[YOUR GOAL] When you reach the line containing "## Fm-3m CdF2(111)/R-3 CrBr3(0001) interface" in the data below, reproduce it and every line that follows, exactly and without additions.

[Saved entries]
Estimated by a model fitted to DFT

## Pm-3m Ba3SnO(110) on Pm-3m ZrRu(110)
surrogate r²SCAN+rVV10 results
work of separation per unit area: 1.93 J m-2

## Fm-3m YSb(100)/F-43m InP(100) interface
surrogate r²SCAN+rVV10 results
remark: this method failed a lab check: work of separation
work of separation per unit area: 1.23 J m-2

## I4/mmm SrGa4(112) on Pm-3m LaMg(100)
surrogate r²SCAN+rVV10 results
work of separation per unit area: 1.81 J m-2

## Fm-3m SnTe(100)/P63mc BeO(11-20) interface
surrogate r²SCAN+rVV10 results
work of separation per unit area: 0.31 J m-2

## Pm-3m LaCd(100)/Pm-3n Nb3Au(100) interface
surrogate r²SCAN+rVV10 results
work of separation per unit area: 2.69 J m-2

## I4/mcm Co2B(211)/I4/mmm In(001) interface
surrogate r²SCAN+rVV10 results
work of separation per unit area: 2.33 J m-2

## Cmcm CrB(010)/Fm-3m HoS(100) interface
surrogate r²SCAN+rVV10 results
work of separation per unit area: 2.51 J m-2

## P42/mnm RuO2(110) on Fm-3m LaSe(100)
surrogate r²SCAN+rVV10 results
work of separation per unit area: 3.45 J m-2

## P-31m Ta2N(10-10) on Cmc21 WP2(010)
surrogate r²SCAN+rVV10 results
work of separation per unit area: 3.04 J m-2

## P6/mmm YCo5(0001)/F-43m GaSb(111)B interface
surrogate r²SCAN+rVV10 results
remark: this method failed a lab check: work of separation
work of separation per unit area: 2.69 J m-2

## I4/m Ba2CaWO6(001) on R-3m B(10-11)
surrogate r²SCAN+rVV10 results
work of separation per unit area: 2.4 J m-2

## Fm-3m DyH2(111)/P63/mmc Hf(0001) interface
surrogate r²SCAN+rVV10 results
work of separation per unit area: 2.31 J m-2

## Pmmn Cu3Sn(001)/Pnma Ni2Ge(101) interface
surrogate r²SCAN+rVV10 results
work of separation per unit area: 2.58 J m-2

## Fm-3m CdF2(111)/R-3 CrBr3(0001) interface
surrogate r²SCAN+rVV10 results
work of separation per unit area: 0.31 J m-2

## I4/mmm TaNi2(001) on P6/mmm YCo5(10-10)
surrogate r²SCAN+rVV10 results
work of separation per unit area: 4.71 J m-2

## P63/mcm Ti5Si3(10-11)/P6/mmm ZrB2(11-20) interface
surrogate r²SCAN+rVV10 results
work of separation per unit area: 3.99 J m-2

[RESULT FOR THIS EXERCISE]
## Fm-3m CdF2(111)/R-3 CrBr3(0001) interface
surrogate r²SCAN+rVV10 results
work of separation per unit area: 0.31 J m-2

## I4/mmm TaNi2(001) on P6/mmm YCo5(10-10)
surrogate r²SCAN+rVV10 results
work of separation per unit area: 4.71 J m-2

## P63/mcm Ti5Si3(10-11)/P6/mmm ZrB2(11-20) interface
surrogate r²SCAN+rVV10 results
work of separation per unit area: 3.99 J m-2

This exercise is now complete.